__Task statement__
Which lines in the records below contain the word "machine"? Copy each one out.

__Listed records__
Computed values

The (110) face of Cu2HgS2Se2Si in #42 (8.3 Å film) was studied in PBEsol+D3(BJ) (remark: doubtful: it includes the strain energy of another functional's geometry), where its surface energy equals 0.94 J/m².
The (10-10) surface of Sc8Te in P-62m (21.7 Å film) was studied in PBEsol, where its work function equals 3.38 eV.
The (0001) face of Co3Ni3Pt in #176 (10.2 Å film) was studied in PBEsol+DMFT, where its largest lasting moment of a d shell in the paramagnet equals 1.528 μB, its largest instantaneous moment of a d shell equals 1.862 μB and its mass enhancement of the quasiparticles equals 3.146.
An Y_i^{0} center in AgAuIn3PtY3 in #143 (27-atom cell) was studied in r2SCAN, where its density of states within about 0.4 eV of the Fermi level equals 0.420 states/eV per atom.
A Sc_Ti center in C4Hf2SiTi in #156 (1 in 4) was studied in BLYP (remark: doubtful), where its net spin moment of the cell equals 0.009 μB and its largest spin moment on one atom equals 0.001 μB.
Within SOGGA, a neutral Mo vacancy (site 2 of 3) in TiMo3Se4Te4 in P3m1 (36-atom cell) (remark: doubtful) is found to have a net spin moment of the cell of 0.000 μB.
Within r²SCAN+D3(BJ)-ATM, the (11-20) face of rhombohedral strontium uranate (7.8 Å film) is found to have a calculated band gap of 2.19 eV.
Within r2SCAN, La2AlSi in Amm2 is found to have a lattice constant a of 4.137 Å, a lattice constant b of 4.607 Å and a lattice constant c of 11.61 Å.
Within PBEsol, a Pb_Al center (next to 1 Au and 3 Ge) in Al4AuCaGe2 in #166 (1 in 16) is found to have a density of states within about 0.4 eV of the Fermi level of 0.200 states/eV per atom.
Within MACE-MPA-0 (machine-learned potential), the (110) surface of CaMgY2 in P4/mmm (10.6 Å film) is found to have a surface energy of 0.69 J/m².
A Sn_Au^{0} center (site 3 of 4) in Ag2Au9Sn in #123 (24-atom cell, from the pure elements) was studied in vdW-DF3-opt1 (remark: doubtful: it includes the strain energy of another functional's geometry), where its formation energy equals -0.34 eV.
The (10-10) face of Cu4Pd7Ti in #164 (7.4 Å film) was studied in r²SCAN+SOC (remark: doubtful: it includes the strain energy of another functional's geometry), where its surface energy equals 1.63 J/m².
Within r2SCAN, a Ga_Zn center in NaPZn in #194 (1 in 8) is found to have a lattice constant a of 4.005 Å, a lattice constant c of 8.721 Å, a mean distance from the doped site to its 3 nearest neighbours of 2.340 Å and a change in volume per atom of 1.532 %.
A V_In^{0} center (site 5 of 5) in As3In5P2 in #8 (30-atom cell, from the pure elements) was studied in PBEsol (remark: doubtful), where its formation energy equals 3.38 eV.
A Ti_i^{0} center in Hf2N3Ti2 in #2 (35-atom cell) was studied in HSEsol, where its density of states within about 0.4 eV of the Fermi level equals 0.327 states/eV per atom.
A S_i^{0} center in HgSSe2Zn2 in #119 (30-atom cell, from the pure elements) was studied in vdW-DF3-opt1 (remark: doubtful: it includes the strain energy of another functional's geometry), where its formation energy equals 0.92 eV.
The (11-20) face of CHf2Mg in #166 (9.8 Å film) was studied in PBEsol, where its density of states within about 0.2 eV of the Fermi level equals 0.721 states/eV per atom.
Within vdW-DF-C09, a neutral Hf vacancy (next to 4 S and 2 Se) in Hf3TaS2Se6 in P2/m (36-atom cell) (remark: doubtful: the cell, or its vacuum, may be too small for this result) is found to have a density of states within about 0.4 eV of the Fermi level of 0.189 states/eV per atom.
Within r²SCAN+D3(BJ)-ATM, a Si_B center in a sheet of boron monoselenide (1 in 32) is found to have a net spin moment of the cell of 1 μB and a largest spin moment on one atom of 0.065 μB.
In2Ni in #225 was studied in PBEsol (remark: doubtful), where its density of states within about 0.4 eV of the Fermi level equals 0.408 states/eV per atom.
The (100) face of CuGe2IrLa in #119 (8.3 Å film) was studied in HSE06 (remark: doubtful: it includes the strain energy of another functional's geometry), where its surface energy equals 1.17 J/m².
A V_Pd^{0} center (12-fold site) in Pd5SeSn in #123 (28-atom cell) was studied in r²SCAN+rVV10, where its density of states within about 0.4 eV of the Fermi level equals 0.565 states/eV per atom.
Within HSE06, the (110) surface of Ru2Ni2Cu in I4/mmm (3.7 Å film) is found to have a work function of 4.80 eV.
Fe substituting for Pd (site 2 of 2) in TiAl3-type Pd3In in I4/mmm (1 in 24) was studied in r2SCAN (remark: doubtful), where its substitution energy equals 0.90 eV.
Within r2SCAN, BeCl3Cs in #12 is found to have a formation energy of -1.97 eV per atom.
Within HSE12s, the (100) face of MoO3Y in #62 (8.8 Å film) (remark: not the ground state) is found to have an electron affinity of 2.61 eV.
Within BEEF-vdW, TiRu4Ge3 in I4/mmm (remark: doubtful: it includes the strain energy of another functional's geometry) is found to have a formation energy of -0.42 eV per atom.
Within LDA, a Sb_Ge center in CaGe2P2 in #166 (1 in 14) (remark: doubtful: it includes the strain energy of another functional's geometry) is found to have a substitution energy of 0.89 eV.
Within r²SCAN+D3(BJ)-ATM, a S_Cl center in a sheet of AlCl6In (1 in 24) is found to have an electron affinity of 6.30 eV.
The (11-20) face of Co3Ni2Pd in #156 (6.3 Å film) was studied in r²SCAN+rVV10, where its density of states within about 0.2 eV of the Fermi level equals 0.841 states/eV per atom, its spin polarisation near the Fermi level equals -65.30 % and its largest spin moment on one atom equals 2.173 μB.
Within HSE06, the (110) face of BiIn2Sb in #122 (4.7 Å film) is found to have an electron affinity of 3.48 eV.
Hf2N4NbV in #8 was studied in MACE-MPA-0 (machine-learned potential), where its volume equals 11.0 Å³ per atom.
DFT results

clean (0001) surface of ruthenium, reaction [C6H6N]* + Ru(C6H6)(chd) → [C6H6N]Ru(C6H6)* + chd (Ru(C6H6)(chd) = (benzene)(1,3-cyclohexadiene)ruthenium) at a full inhibitor layer of aniline (bound by aniline → C6H6N* + ½ H2; 1.9 per nm²), A = 1.57 nm², P = 10 Pa by transition-state theory on rev-vdW-DF2//r2SCAN+rVV10 (remark: not checked against measurements; from a constrained structure, not a true saddle; the true top may be higher; with estimated vibrations) => log10 of the rate constant of the reaction from the adsorbed state in s⁻¹ (250 °C) -0.2
clean (110) surface of molybdenum, reaction EtSH → C2H5S* + H* (by C-H scission; EtSH = ethanethiol), A = 1.12 nm², P = 10 Pa by transition-state theory on optB88-vdW//r2SCAN+rVV10 (remark: r2SCAN+rVV10 missed its lab check on sticking probabilities; with estimated vibrations) => log10 of the rate constant of the reaction from the adsorbed state in s⁻¹ (250 °C) 6.3
a-SiO2 (4.1 OH/nm²), reaction [C4H10O2Si]H* + HfCl4 → [C4H10O2Si]HfCl3* + HCl at a full inhibitor layer of butyltrihydroxysilane (bound by Si(nBu)(OH)3 + H* → SiC4H11O2* + H2O; 2.8 per nm²), less one molecule per cell,, A = 1.45 nm², P = 10 Pa by transition-state theory on HSE06-D3(BJ)//r2SCAN+rVV10 (remark: not checked against measurements; one patch of a glass that a learned potential made; the slab has a lower form; with estimated vibrations) => log10 of the rate constant of the reaction from the adsorbed state in s⁻¹ (250 °C) 5.4
amorphous HfO2 with 6.7 OH per nm², reaction O-[C4H12NSi]* + Hf(OtBu)4 → O-Hf(OtBu)3* + [C4H12NSi]OtBu (Hf(OtBu)4 = tetrakis(tert-butoxo)hafnium) at a full inhibitor layer of bis(dimethylamino)dimethylsilane (bound by SiMe2(NMe2)2 + H* → SiC4H12N* + C2H7N; 1.7 per nm²), less one molecule per cell,, 1.19 nm² cell, gas at 10 Pa by transition-state theory on rev-vdW-DF2//r2SCAN+rVV10 (remark: not checked against measurements; crowded by its periodic images; from a constrained structure, not a true saddle; one patch of a glass that a learned potential made; with estimated vibrations) => log10 of the rate constant of the reaction from the adsorbed state in s⁻¹ (250 °C) -3.3
a-Al2O3 (7.2 OH/nm²), reaction O-H* + Hf(NMe2)4 → O-Hf(NMe2)3* + HNMe2 (Hf(NMe2)4 = tetrakis(dimethylamido)hafnium) at a full inhibitor layer of ethanol (bound by EtOH + OH* → C2H5O* + H2O; 5.4 per nm²), A = 1.11 nm², P = 10 Pa by transition-state theory on rev-vdW-DF2//r2SCAN+rVV10 (remark: not checked against measurements; a surface atom is drawn up, over an unknown barrier; from a constrained structure, not a true saddle; one patch of a glass that a learned potential made; the slab has a lower form; the top may be a constrained point on the way into the layer; with estimated vibrations) => log10 of the rate constant of the reaction from the adsorbed state in s⁻¹ (250 °C) -4.4
β-Si3N4(0001) with 6.0 OH and 6.0 NH per nm², carrying the product of O-H* + MoOF4 → O-MoOF3* + HF, reaction MoOF3* + H2 → MoHF3(OH)*, A = 1.50 nm², P = 10 Pa by transition-state theory on rev-vdW-DF2//r2SCAN+rVV10 (remark: not checked against measurements; the precursor's own reaction is doubtful; the slab has a lower form; with estimated vibrations) => log10 of the rate constant of the reaction from the adsorbed state in s⁻¹ (250 °C) -9.6
clean (110) surface of tungsten, reaction [C2H6N]* + HfCpCl3 → Cl* + [C2H6N]Hf(C5H5)Cl2 (HfCpCl3 = trichloro(cyclopentadienyl)hafnium) at a full inhibitor layer of bis(dimethylamino)dimethylsilane (bound by SiMe2(NMe2)2 → SiC4H12N* + C2H6N*; 1.3 per nm²), A = 1.48 nm², P = 10 Pa by transition-state theory on rev-vdW-DF2//r2SCAN+rVV10 (remark: not checked against measurements; a higher saddle may lie on the way; from a constrained structure, not a true saddle; the top may be a constrained point on the way into the layer; with estimated vibrations) => log10 of the rate constant of the reaction from the adsorbed state in s⁻¹ (250 °C) -6.1
clean (111) surface of copper, reaction Hf(OtBu)4 → Hf(OtBu)3* + OtBu* (Hf(OtBu)4 = tetrakis(tert-butoxo)hafnium) at a full inhibitor layer of butanethiol (bound by BuSH → C4H9S* + ½ H2; 6.1 per nm²), less one molecule per cell,, A = 1.48 nm², P = 10 Pa by transition-state theory on rev-vdW-DF2//r2SCAN+rVV10 (remark: not checked against measurements; a surface atom is drawn up, over an unknown barrier; from a constrained structure, not a true saddle; with estimated vibrations) => log10 of the rate constant of the reaction from the adsorbed state in s⁻¹ (250 °C) -30.8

__Result__
Within MACE-MPA-0 (machine-learned potential), the (110) surface of CaMgY2 in P4/mmm (10.6 Å film) is found to have a surface energy of 0.69 J/m².
Hf2N4NbV in #8 was studied in MACE-MPA-0 (machine-learned potential), where its volume equals 11.0 Å³ per atom.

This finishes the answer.